For the entries presented below, indicate the number of lines that include the word "volume", adding nothing else.

■ Data extracts
◆ ◆ ◆ ◆

Calculated properties

As₄Hg₂SiSn (space group I-42m); HSE12s; calculated bandgap: 0.00 eV
AuPt₂ (space group Fd-3m); EAM (force field); average volume per atom: 16.4 Å³/atom
BiCdK₂SbSr (space group I2₁2₁2₁); r2SCAN meta-GGA; compression modulus: 20 GPa
AsCo₂SiY (space group Fmm2); r²SCAN+rVV10; magnetization M: 0.28 Bohr magnetons per atom
Ca₄F₄SSe (space group C2/m); r2SCAN meta-GGA; ρ: 3.231 g/cm³; mean nearest-neighbour (NN) spacing: 2.432 angstrom; a-axis length: 14.82 angstrom; b-axis length: 3.959 angstrom; lattice constant c: 6.861 angstrom; conventional unit cell angle β: 117.6 °
SnTi₂Zn (space group P4/mmm); r2SCAN meta-GGA; ρ: 6.815 g/cm³; mean nearest-neighbour (NN) spacing: 2.865 angstrom; a-axis length: 4.052 angstrom; lattice constant c: 4.153 angstrom; Sn-site bond length averaged over the 12 nearest neighbours: 2.889 angstrom
CGaTi₃ (space group Cmcm), -2.4% strain along [001], no Poisson relaxation; MACE-MPA-0 (machine-learned potential) (remark: without LO-TO splitting); highest phonon wavenumber at q = 0 (without LO–TO splitting): 525 1/cm
calcite-type InBO3 (space group R-3c); r2SCAN meta-GGA; single-crystal elastic constant C44: 72.46 GPa; highest phonon frequency at q = 0 for the cell used in the calculation: 1226 1/cm; Poisson's ratio (Hill): 0.307; vL (polycrystal): 7.112 km/s; S-wave velocity of the polycrystalline material: 3.754 km/s; Debye temperature from elastic constants: 570.0 K
Cd₂MgO₃ (space group P-3m1); PET-MAD-S 1.6 (machine-learned potential); average volume per atom: 11.8 Å³/atom
BaMg2O3 (space group Immm), +0.8% biaxial strain in the (100) plane; DFT (PBEsol) (remark: without LO-TO splitting); highest phonon wavenumber at q = 0 (without LO–TO splitting): 504 1/cm
SnTi₃ (space group Pm-3m), -0.5% uniaxial strain parallel to [111]; PET-MAD-S 1.6 (machine-learned potential); minimum optical phonon frequency ω_min at the Γ point (imaginary modes negative): 171.4 1/cm
AlMnTe (space group F-43m); DFT (PBEsol) (remark: not the ground state); formation energy per atom: 0.57 eV atom⁻¹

◆ ◆ ◆ ◆

■ Result
2